#### Brief:
Everything in the records should be repeated exactly, down to the last character.

#### Extracted material:
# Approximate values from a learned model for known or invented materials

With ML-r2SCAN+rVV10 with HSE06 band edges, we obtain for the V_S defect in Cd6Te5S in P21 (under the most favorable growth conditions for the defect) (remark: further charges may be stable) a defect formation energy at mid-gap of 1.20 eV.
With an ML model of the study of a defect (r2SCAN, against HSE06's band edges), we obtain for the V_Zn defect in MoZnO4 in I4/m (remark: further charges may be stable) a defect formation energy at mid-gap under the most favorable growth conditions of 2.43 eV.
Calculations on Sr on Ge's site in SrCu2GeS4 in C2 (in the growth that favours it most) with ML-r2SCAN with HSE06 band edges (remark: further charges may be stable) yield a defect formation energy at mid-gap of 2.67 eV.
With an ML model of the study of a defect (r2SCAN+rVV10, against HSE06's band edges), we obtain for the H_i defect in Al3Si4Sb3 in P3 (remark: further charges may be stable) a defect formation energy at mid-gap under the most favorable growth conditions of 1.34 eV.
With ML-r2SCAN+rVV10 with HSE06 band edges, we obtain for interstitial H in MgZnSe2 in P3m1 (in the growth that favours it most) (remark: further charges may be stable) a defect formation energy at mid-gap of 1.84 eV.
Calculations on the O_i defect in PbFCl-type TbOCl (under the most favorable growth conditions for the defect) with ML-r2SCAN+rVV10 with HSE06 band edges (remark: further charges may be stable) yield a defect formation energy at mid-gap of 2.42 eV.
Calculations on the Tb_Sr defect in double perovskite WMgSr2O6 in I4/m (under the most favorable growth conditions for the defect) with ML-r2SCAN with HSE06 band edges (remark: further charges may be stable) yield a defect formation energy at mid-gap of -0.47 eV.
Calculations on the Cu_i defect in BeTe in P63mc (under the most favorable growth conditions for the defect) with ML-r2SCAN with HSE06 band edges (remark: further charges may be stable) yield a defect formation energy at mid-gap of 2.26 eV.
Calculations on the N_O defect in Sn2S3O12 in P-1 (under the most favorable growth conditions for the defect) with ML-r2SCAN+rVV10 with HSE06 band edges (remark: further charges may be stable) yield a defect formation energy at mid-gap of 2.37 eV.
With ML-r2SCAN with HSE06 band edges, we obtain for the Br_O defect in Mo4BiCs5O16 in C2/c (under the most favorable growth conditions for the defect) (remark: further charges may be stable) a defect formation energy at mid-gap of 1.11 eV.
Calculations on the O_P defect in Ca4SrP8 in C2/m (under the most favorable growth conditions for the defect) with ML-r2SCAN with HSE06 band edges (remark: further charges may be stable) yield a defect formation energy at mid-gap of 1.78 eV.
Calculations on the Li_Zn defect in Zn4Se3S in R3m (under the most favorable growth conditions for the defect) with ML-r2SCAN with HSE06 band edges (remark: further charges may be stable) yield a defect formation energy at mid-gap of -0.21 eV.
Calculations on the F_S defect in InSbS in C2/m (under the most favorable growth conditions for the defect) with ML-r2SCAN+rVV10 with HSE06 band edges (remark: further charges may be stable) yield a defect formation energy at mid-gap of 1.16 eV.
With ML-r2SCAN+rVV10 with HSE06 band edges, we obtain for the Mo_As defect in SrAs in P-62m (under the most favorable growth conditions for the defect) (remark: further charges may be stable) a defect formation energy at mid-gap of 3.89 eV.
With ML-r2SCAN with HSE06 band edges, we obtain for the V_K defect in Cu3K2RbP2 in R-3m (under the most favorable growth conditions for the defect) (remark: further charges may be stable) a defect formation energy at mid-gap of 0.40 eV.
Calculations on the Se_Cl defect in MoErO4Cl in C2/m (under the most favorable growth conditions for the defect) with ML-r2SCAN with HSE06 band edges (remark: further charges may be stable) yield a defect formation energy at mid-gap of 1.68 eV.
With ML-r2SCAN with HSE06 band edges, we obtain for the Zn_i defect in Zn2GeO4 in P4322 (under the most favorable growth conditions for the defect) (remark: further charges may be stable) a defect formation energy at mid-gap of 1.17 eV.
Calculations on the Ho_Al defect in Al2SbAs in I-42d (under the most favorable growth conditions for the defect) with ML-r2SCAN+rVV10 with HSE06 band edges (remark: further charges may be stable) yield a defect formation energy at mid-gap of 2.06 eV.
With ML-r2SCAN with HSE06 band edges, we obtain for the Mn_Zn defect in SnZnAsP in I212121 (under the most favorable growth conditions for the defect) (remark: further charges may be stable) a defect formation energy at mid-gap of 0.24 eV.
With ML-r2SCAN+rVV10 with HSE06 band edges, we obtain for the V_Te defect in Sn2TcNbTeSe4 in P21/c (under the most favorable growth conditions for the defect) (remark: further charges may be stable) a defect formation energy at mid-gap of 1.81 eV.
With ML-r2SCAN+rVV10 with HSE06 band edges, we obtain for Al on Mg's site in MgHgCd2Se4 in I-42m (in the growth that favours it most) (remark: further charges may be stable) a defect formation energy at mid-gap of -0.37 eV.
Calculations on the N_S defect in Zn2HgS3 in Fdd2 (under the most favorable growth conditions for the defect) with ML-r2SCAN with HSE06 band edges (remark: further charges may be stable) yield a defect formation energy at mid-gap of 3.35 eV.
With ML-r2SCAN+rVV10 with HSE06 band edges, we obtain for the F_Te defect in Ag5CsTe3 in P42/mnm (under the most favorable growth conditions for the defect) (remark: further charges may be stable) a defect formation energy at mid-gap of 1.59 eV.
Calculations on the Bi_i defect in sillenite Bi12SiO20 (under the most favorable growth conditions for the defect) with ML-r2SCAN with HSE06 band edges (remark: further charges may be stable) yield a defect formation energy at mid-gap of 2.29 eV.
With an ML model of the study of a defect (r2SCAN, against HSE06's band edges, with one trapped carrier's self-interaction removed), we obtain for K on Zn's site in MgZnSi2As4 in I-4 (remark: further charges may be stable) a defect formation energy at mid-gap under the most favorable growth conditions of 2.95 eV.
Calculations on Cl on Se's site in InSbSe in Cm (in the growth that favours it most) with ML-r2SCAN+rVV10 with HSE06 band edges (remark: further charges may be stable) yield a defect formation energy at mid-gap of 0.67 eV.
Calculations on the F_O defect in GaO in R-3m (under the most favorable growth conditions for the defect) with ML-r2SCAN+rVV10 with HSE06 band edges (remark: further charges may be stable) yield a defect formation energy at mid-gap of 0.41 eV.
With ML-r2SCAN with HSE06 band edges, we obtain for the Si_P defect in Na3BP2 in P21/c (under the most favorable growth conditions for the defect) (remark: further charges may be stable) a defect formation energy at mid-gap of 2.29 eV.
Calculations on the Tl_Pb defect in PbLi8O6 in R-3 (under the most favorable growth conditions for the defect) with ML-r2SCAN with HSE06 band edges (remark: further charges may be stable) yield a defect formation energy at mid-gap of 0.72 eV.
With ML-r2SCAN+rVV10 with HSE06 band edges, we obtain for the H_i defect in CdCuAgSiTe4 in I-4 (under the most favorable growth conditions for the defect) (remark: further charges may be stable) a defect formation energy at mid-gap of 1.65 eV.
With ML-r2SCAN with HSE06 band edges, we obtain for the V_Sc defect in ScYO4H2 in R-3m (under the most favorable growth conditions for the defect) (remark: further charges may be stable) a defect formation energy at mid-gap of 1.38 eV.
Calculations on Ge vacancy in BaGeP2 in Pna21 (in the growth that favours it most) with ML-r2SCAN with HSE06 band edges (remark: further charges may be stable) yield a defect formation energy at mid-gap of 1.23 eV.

#### Reply:
# Approximate values from a learned model for known or invented materials

With ML-r2SCAN+rVV10 with HSE06 band edges, we obtain for the V_S defect in Cd6Te5S in P21 (under the most favorable growth conditions for the defect) (remark: further charges may be stable) a defect formation energy at mid-gap of 1.20 eV.
With an ML model of the study of a defect (r2SCAN, against HSE06's band edges), we obtain for the V_Zn defect in MoZnO4 in I4/m (remark: further charges may be stable) a defect formation energy at mid-gap under the most favorable growth conditions of 2.43 eV.
Calculations on Sr on Ge's site in SrCu2GeS4 in C2 (in the growth that favours it most) with ML-r2SCAN with HSE06 band edges (remark: further charges may be stable) yield a defect formation energy at mid-gap of 2.67 eV.
With an ML model of the study of a defect (r2SCAN+rVV10, against HSE06's band edges), we obtain for the H_i defect in Al3Si4Sb3 in P3 (remark: further charges may be stable) a defect formation energy at mid-gap under the most favorable growth conditions of 1.34 eV.
With ML-r2SCAN+rVV10 with HSE06 band edges, we obtain for interstitial H in MgZnSe2 in P3m1 (in the growth that favours it most) (remark: further charges may be stable) a defect formation energy at mid-gap of 1.84 eV.
Calculations on the O_i defect in PbFCl-type TbOCl (under the most favorable growth conditions for the defect) with ML-r2SCAN+rVV10 with HSE06 band edges (remark: further charges may be stable) yield a defect formation energy at mid-gap of 2.42 eV.
Calculations on the Tb_Sr defect in double perovskite WMgSr2O6 in I4/m (under the most favorable growth conditions for the defect) with ML-r2SCAN with HSE06 band edges (remark: further charges may be stable) yield a defect formation energy at mid-gap of -0.47 eV.
Calculations on the Cu_i defect in BeTe in P63mc (under the most favorable growth conditions for the defect) with ML-r2SCAN with HSE06 band edges (remark: further charges may be stable) yield a defect formation energy at mid-gap of 2.26 eV.
Calculations on the N_O defect in Sn2S3O12 in P-1 (under the most favorable growth conditions for the defect) with ML-r2SCAN+rVV10 with HSE06 band edges (remark: further charges may be stable) yield a defect formation energy at mid-gap of 2.37 eV.
With ML-r2SCAN with HSE06 band edges, we obtain for the Br_O defect in Mo4BiCs5O16 in C2/c (under the most favorable growth conditions for the defect) (remark: further charges may be stable) a defect formation energy at mid-gap of 1.11 eV.
Calculations on the O_P defect in Ca4SrP8 in C2/m (under the most favorable growth conditions for the defect) with ML-r2SCAN with HSE06 band edges (remark: further charges may be stable) yield a defect formation energy at mid-gap of 1.78 eV.
Calculations on the Li_Zn defect in Zn4Se3S in R3m (under the most favorable growth conditions for the defect) with ML-r2SCAN with HSE06 band edges (remark: further charges may be stable) yield a defect formation energy at mid-gap of -0.21 eV.
Calculations on the F_S defect in InSbS in C2/m (under the most favorable growth conditions for the defect) with ML-r2SCAN+rVV10 with HSE06 band edges (remark: further charges may be stable) yield a defect formation energy at mid-gap of 1.16 eV.
With ML-r2SCAN+rVV10 with HSE06 band edges, we obtain for the Mo_As defect in SrAs in P-62m (under the most favorable growth conditions for the defect) (remark: further charges may be stable) a defect formation energy at mid-gap of 3.89 eV.
With ML-r2SCAN with HSE06 band edges, we obtain for the V_K defect in Cu3K2RbP2 in R-3m (under the most favorable growth conditions for the defect) (remark: further charges may be stable) a defect formation energy at mid-gap of 0.40 eV.
Calculations on the Se_Cl defect in MoErO4Cl in C2/m (under the most favorable growth conditions for the defect) with ML-r2SCAN with HSE06 band edges (remark: further charges may be stable) yield a defect formation energy at mid-gap of 1.68 eV.
With ML-r2SCAN with HSE06 band edges, we obtain for the Zn_i defect in Zn2GeO4 in P4322 (under the most favorable growth conditions for the defect) (remark: further charges may be stable) a defect formation energy at mid-gap of 1.17 eV.
Calculations on the Ho_Al defect in Al2SbAs in I-42d (under the most favorable growth conditions for the defect) with ML-r2SCAN+rVV10 with HSE06 band edges (remark: further charges may be stable) yield a defect formation energy at mid-gap of 2.06 eV.
With ML-r2SCAN with HSE06 band edges, we obtain for the Mn_Zn defect in SnZnAsP in I212121 (under the most favorable growth conditions for the defect) (remark: further charges may be stable) a defect formation energy at mid-gap of 0.24 eV.
With ML-r2SCAN+rVV10 with HSE06 band edges, we obtain for the V_Te defect in Sn2TcNbTeSe4 in P21/c (under the most favorable growth conditions for the defect) (remark: further charges may be stable) a defect formation energy at mid-gap of 1.81 eV.
With ML-r2SCAN+rVV10 with HSE06 band edges, we obtain for Al on Mg's site in MgHgCd2Se4 in I-42m (in the growth that favours it most) (remark: further charges may be stable) a defect formation energy at mid-gap of -0.37 eV.
Calculations on the N_S defect in Zn2HgS3 in Fdd2 (under the most favorable growth conditions for the defect) with ML-r2SCAN with HSE06 band edges (remark: further charges may be stable) yield a defect formation energy at mid-gap of 3.35 eV.
With ML-r2SCAN+rVV10 with HSE06 band edges, we obtain for the F_Te defect in Ag5CsTe3 in P42/mnm (under the most favorable growth conditions for the defect) (remark: further charges may be stable) a defect formation energy at mid-gap of 1.59 eV.
Calculations on the Bi_i defect in sillenite Bi12SiO20 (under the most favorable growth conditions for the defect) with ML-r2SCAN with HSE06 band edges (remark: further charges may be stable) yield a defect formation energy at mid-gap of 2.29 eV.
With an ML model of the study of a defect (r2SCAN, against HSE06's band edges, with one trapped carrier's self-interaction removed), we obtain for K on Zn's site in MgZnSi2As4 in I-4 (remark: further charges may be stable) a defect formation energy at mid-gap under the most favorable growth conditions of 2.95 eV.
Calculations on Cl on Se's site in InSbSe in Cm (in the growth that favours it most) with ML-r2SCAN+rVV10 with HSE06 band edges (remark: further charges may be stable) yield a defect formation energy at mid-gap of 0.67 eV.
Calculations on the F_O defect in GaO in R-3m (under the most favorable growth conditions for the defect) with ML-r2SCAN+rVV10 with HSE06 band edges (remark: further charges may be stable) yield a defect formation energy at mid-gap of 0.41 eV.
With ML-r2SCAN with HSE06 band edges, we obtain for the Si_P defect in Na3BP2 in P21/c (under the most favorable growth conditions for the defect) (remark: further charges may be stable) a defect formation energy at mid-gap of 2.29 eV.
Calculations on the Tl_Pb defect in PbLi8O6 in R-3 (under the most favorable growth conditions for the defect) with ML-r2SCAN with HSE06 band edges (remark: further charges may be stable) yield a defect formation energy at mid-gap of 0.72 eV.
With ML-r2SCAN+rVV10 with HSE06 band edges, we obtain for the H_i defect in CdCuAgSiTe4 in I-4 (under the most favorable growth conditions for the defect) (remark: further charges may be stable) a defect formation energy at mid-gap of 1.65 eV.
With ML-r2SCAN with HSE06 band edges, we obtain for the V_Sc defect in ScYO4H2 in R-3m (under the most favorable growth conditions for the defect) (remark: further charges may be stable) a defect formation energy at mid-gap of 1.38 eV.
Calculations on Ge vacancy in BaGeP2 in Pna21 (in the growth that favours it most) with ML-r2SCAN with HSE06 band edges (remark: further charges may be stable) yield a defect formation energy at mid-gap of 1.23 eV.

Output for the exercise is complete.